__What to do__: Using the records below, transcribe word for word the stretch from the line that contains "Remark | Result |" through the line that contains "faces) 0.81 eV |", both end lines included, and nothing else.

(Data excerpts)
| Crystal | Space group | System | Method | Result |
|---|---|---|---|---|
| CaCu4Al8 | C2/m | Hg substituting for Al (14-fold site), 1 in 16 | LDA | density of states N(E) averaged over approximately E_F ± 0.4 eV 0.240 states/eV per atom |
| ScBiTe₃ | R3m | - | rVV10 | bulk modulus 34 GPa |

single Hf atom on freestanding pristine monolayer MoSe2 in the 1H phase by HSE06+rVV10 on r²SCAN+rVV10 geometries (remark: the same calculation in r2SCAN+rVV10 missed its lab check; a lower state that displaces an atom of the sheet isn't counted) -> depth of the deepest binding site below the free-atom energy (positive if bound) 4.33 eV
one Ir atom on suspended single-layer 1H-MoTe2 with one O substituting for Te on the upper side by HSE06+rVV10 on r²SCAN+rVV10 geometries (remark: the same calculation in r2SCAN+rVV10 missed its lab check) -> depth of the deepest binding site below the free-atom energy (positive if bound) 5.17 eV, energy of the lowest-energy site referenced to the adatom on the pristine sheet -1.81 eV
one Li atom on a free-standing 1H-TaS2 monolayer with a top-bottom S vacancy pair at the closest possible separation by RPBE on rev-vdW-DF2 geometries (remark: the same calculation in r2SCAN+rVV10 missed its lab check; a lower state that displaces an atom of the sheet isn't counted; a site away from the opening is lower) -> depth of the deepest binding site below the free-atom energy (positive if bound) 2.77 eV, energy of the lowest-energy site referenced to the adatom on the pristine sheet 0.49 eV
single Rh atom on a free-standing 1H-MoS2 sheet one layer thick, with one S vacancy on its upper face, stretched 6% biaxially by rev-vdW-DF2 on r²SCAN+rVV10 geometries (remark: the same calculation in r2SCAN+rVV10 missed its lab check) -> depth of the deepest binding site below the free-atom energy (positive if bound) 5.54 eV, saddle-point energy for passing through, measured from the free-atom limit -4.19 eV, energy of the lowest-energy site referenced to the adatom on the pristine sheet -1.80 eV, energy of the penetration transition state referenced to the adatom on the pristine sheet -0.45 eV
Mo (Im-3m, cubic), Al-F complex (substitutional Al and off-center substitutional F on two Mo sites), 108 atoms in the defect-free supercell by PBEsol on rescaled r²SCAN geometries (remark: the same calculation in r2SCAN missed its lab check on indium's pairs in Cu and Ag; may include binding to the vacancy beside F) -> binding energy of the lowest-energy configuration found (positive = attractive) 0.294 eV
Ir (Fm-3m, cubic), Al_Ir + N_i defect complex, 4.22 Å pair in a 108-site cell, 1 host atom common to both first shells, N–Ir coordination number 4 by RPBE on rescaled r²SCAN geometries (remark: not checked against measurements; the interaction reaches far, so further shells and periodic images may matter) -> binding energy (positive for attraction) 0.076 eV
one Cr atom on an ideal, vacancy-free hexagonal bilayer SiO2 film (free-standing) by RPBE on r²SCAN+rVV10 geometries (remark: the same calculation in r2SCAN+rVV10 missed its lab check) -> depth of the deepest binding site below the free-atom energy (positive if bound) -0.17 eV, saddle-point energy for passing through, measured from the free-atom limit 1.19 eV
lone iridium atom on a free-standing one-layer 1H-NbS2 membrane with one missing S atom in the top face by rev-vdW-DF2 (remark: the same calculation in r2SCAN+rVV10 missed its lab check) -> depth of the deepest binding site below the free-atom energy (positive if bound) 6.56 eV, saddle-point energy for passing through, measured from the free-atom limit -4.74 eV, energy of the Ir atom at its global minimum site, bulk Ir as reference 1.15 eV, energy of the penetration transition state referenced to bulk Ir 2.97 eV, energy of the lowest-energy site referenced to the adatom on the pristine sheet -0.64 eV, energy of the penetration transition state referenced to the adatom on the pristine sheet 1.18 eV
Zn single atom on suspended monolayer h-BN with a single V_N defect by RPBE on r²SCAN+rVV10 geometries (remark: the same calculation in r2SCAN+rVV10 missed its lab check) -> depth of the deepest binding site below the free-atom energy (positive if bound) 0.03 eV, saddle-point energy for passing through, measured from the free-atom limit 3.68 eV, energy of the lowest-energy site referenced to the adatom on the pristine sheet -0.13 eV, energy of the penetration transition state referenced to the adatom on the pristine sheet 3.58 eV
intermetallic CuAl2 (I4/mcm, tetragonal), Ti_Al + C_i defect complex, θ phase structure, 96-site supercell, 4.03 Å apart, sharing no host neighbours, C beside 4 Al by r2SCAN (remark: not checked against measurements; the interaction reaches far, so further shells and periodic images may matter) -> binding energy (positive for attraction) -0.281 eV
one Pt atom on free-standing graphene with a single C vacancy by rev-vdW-DF2 on r²SCAN+rVV10 geometries (remark: the same calculation in r2SCAN+rVV10 missed its lab check) -> depth of the deepest binding site below the free-atom energy (positive if bound) 7.41 eV, saddle-point energy for passing through, measured from the free-atom limit -4.18 eV, energy of the lowest-energy site referenced to the adatom on the pristine sheet -5.55 eV, energy of the penetration transition state referenced to the adatom on the pristine sheet -2.33 eV
one Al atom on a free-standing 1H-MoTe2 monolayer with a top-bottom Te vacancy pair at the closest possible separation by RPBE on r²SCAN+rVV10 geometries (remark: the same calculation in r2SCAN+rVV10 missed its lab check) -> depth of the deepest binding site below the free-atom energy (positive if bound) 2.66 eV, energy of the lowest-energy site referenced to the adatom on the pristine sheet -1.73 eV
Computed values

| Formula | Symmetry | System | Functional | Remark | Result |
|---|---|---|---|---|---|
| interstitial manganese within the layer of free-standing single-layer 2H-WSe<sub>2</sub> | - | - | r²SCAN+rVV10 | the same atoms are lower as another defect; such values missed their lab check | (1+/0) thermodynamic transition level above the valence band edge 0.49 eV; (1+/0) thermodynamic transition level below the conduction band edge 1.22 eV; ε(+1/0) − E<sub>vac</sub> -4.86 eV; (0/1−) thermodynamic transition level above the valence band edge 1.62 eV; (0/1−) thermodynamic transition level below the conduction band edge 0.09 eV; ε(0/-1) − E<sub>vac</sub> -3.73 eV |
| molybdenum–tantalum neutral-atom pair in isolation | - | vs. E<sub>cm</sub>, classical scattering on the repulsive part of V(r), lowest state found | scalar-relativistic PBE0 | not checked against measurements | diffusion cross-section Q⁽¹⁾ at E = 100 eV 4.61 Å²; diffusion cross-section Q⁽¹⁾ at E = 300 eV 3.16 Å²; diffusion cross-section Q⁽¹⁾ at E = 1000 eV 1.88 Å²; diffusion cross-section Q⁽¹⁾ at E = 3000 eV 1.06 Å² |
| freestanding rutile-type TiO<sub>2</sub> (P42/mnm) nanosheet with (101) faces and a thickness of 6 cation layers | - | 2 adsorbed HF per face in a 2×1 cell (50 Å²) | one-shot HSE06 on r²SCAN+rVV10 orbitals and geometries | not checked against measurements; sensitive to the arrangement of H | ionization energy shift with respect to the bare film (referenced to the bulk band edge, average of both faces) 0.81 eV |
| bare a-InGaZnO<sub>4</sub> | - | surface Ga atom (bonded to 4 O, and to N of the adsorbate; 2.0 Å below the adsorbate-free surface's top heavy atom) beside intact adsorbed Hf(NMe2)4, 0.86 nm⁻² coverage | HSE06 ΔSCF on r²SCAN+rVV10 geometries | its lab check passed, but had no case like this; one small patch, and a learned potential made the glass; partly dissociated, with a bond stretched by over 18% | Ga 2p3/2 BE shift from the substrate signal 0.07 eV |
| regular Ga-O bond near the interface of amorphous SiO2 on β-Ga2O3(010) | - | 1.5 Å into the β-Ga2O3 from interface 1, total charge 0, reaction: Ga-O + H2 → Ga-H + H-O | RPBE | one path at one site in one model; not checked against measurements | IS energy referenced to the separated reactants, neutral site and gas-phase H<sub>2</sub> 1.42 eV; TS energy referenced to the separated reactants, neutral site and gas-phase H<sub>2</sub> 2.57 eV; final-state energy on the reaction path, measured from the unreacted neutral site and isolated H<sub>2</sub> 1.74 eV |
| zinc-blende GeSi | F-43m | Pd on Ge's site, ordered model, neutral, 1e20 defects/cm³ | r²SCAN + T-matrix and Boltzmann transport | this method missed its lab check; rough, as its electronic state depends on the k-points; the real, disordered material conducts heat much less well; rough, as an atom is too loosely held to be harmonic | loss of lattice thermal conductivity (LTC) at 300 K 83 %; thermal resistivity increment ΔW (300 K) 39 m K/kW |
| Cl substituting for one Al atom at a depth of 4.3 Å in Al/Rh-terminated RhAl(110) | - | - | BEEF-vdW on rescaled rev-vdW-DF2 geometries | the same calculation in rev-vdW-DF2 missed its lab check on pure metals | substitution energy ΔE<sub>sub</sub> (Cl source: HCl gas minus 0.5 H<sub>2</sub>, Al sink: solid Al) 6.03 eV |
| 3C-SiC (F-43m) with B on 6.25% of the Si sites (3.0×10²¹ cm⁻³) | - | periodic array of neutral dopants, at the undoped r2SCAN lattice, no spin-orbit coupling | r2SCAN meta-GGA | not checked against measurements | dopant scattering strength for holes 0.17 eV from the band edge at scattering vector 1.02 Å⁻¹, as rms matrix element times cell volume 31 eV Å³ |
| the gas-phase dissociation SnMe3(SiMe3)⁻ → SnMe2(SiMe3) + CH3⁻ | - | - | ωB97M-V//ωB97X-D3(BJ) | not checked against measurements; the ion is at best metastable | ΔE of dissociation at 0 K 2.22 eV |
| Ti(OiPr)4 adsorbed on fluorinated β-Ga2O3(010), with 2.9 terminal F and 8.7 bridging F per nm² | - | coverage 0.49 × 10¹⁴ cm⁻², molecular state | HSE06-D3//r²SCAN+rVV10 | not checked against measurements; the surface is metastable, as it has a lower form | adsorption energy, defined as E(adsorbate/surface) − E(surface) − E(free adsorbate) -3.16 eV |
| a free-standing (001) film of 6 cation layers cut from polar orthorhombic (Pca21) ZrO2 | - | polar axis c, with 2 H2O taken up on each face per 27 Å² cell, faces named by its polarization as cut | r²SCAN+rVV10 | not checked against measurements; the film left that phase as it relaxed, and what it became depends on the search | mean metal–ligand bond distance ⟨d⟩ in metal layer 1 numbered from the positive polar face 2.138 Å; mean metal–ligand bond distance ⟨d⟩ in metal layer 2 numbered from the positive polar face 2.131 Å; mean metal–ligand bond distance ⟨d⟩ in metal layer 3 numbered from the positive polar face 2.128 Å; mean metal–ligand bond distance ⟨d⟩ in metal layer 4 numbered from the positive polar face 2.128 Å; mean metal–ligand bond distance ⟨d⟩ in metal layer 5 numbered from the positive polar face 2.130 Å; mean metal–ligand bond distance ⟨d⟩ in metal layer 6 numbered from the positive polar face 2.138 Å |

__Result of the exercise__:
| Formula | Symmetry | System | Functional | Remark | Result |
|---|---|---|---|---|---|
| interstitial manganese within the layer of free-standing single-layer 2H-WSe<sub>2</sub> | - | - | r²SCAN+rVV10 | the same atoms are lower as another defect; such values missed their lab check | (1+/0) thermodynamic transition level above the valence band edge 0.49 eV; (1+/0) thermodynamic transition level below the conduction band edge 1.22 eV; ε(+1/0) − E<sub>vac</sub> -4.86 eV; (0/1−) thermodynamic transition level above the valence band edge 1.62 eV; (0/1−) thermodynamic transition level below the conduction band edge 0.09 eV; ε(0/-1) − E<sub>vac</sub> -3.73 eV |
| molybdenum–tantalum neutral-atom pair in isolation | - | vs. E<sub>cm</sub>, classical scattering on the repulsive part of V(r), lowest state found | scalar-relativistic PBE0 | not checked against measurements | diffusion cross-section Q⁽¹⁾ at E = 100 eV 4.61 Å²; diffusion cross-section Q⁽¹⁾ at E = 300 eV 3.16 Å²; diffusion cross-section Q⁽¹⁾ at E = 1000 eV 1.88 Å²; diffusion cross-section Q⁽¹⁾ at E = 3000 eV 1.06 Å² |
| freestanding rutile-type TiO<sub>2</sub> (P42/mnm) nanosheet with (101) faces and a thickness of 6 cation layers | - | 2 adsorbed HF per face in a 2×1 cell (50 Å²) | one-shot HSE06 on r²SCAN+rVV10 orbitals and geometries | not checked against measurements; sensitive to the arrangement of H | ionization energy shift with respect to the bare film (referenced to the bulk band edge, average of both faces) 0.81 eV |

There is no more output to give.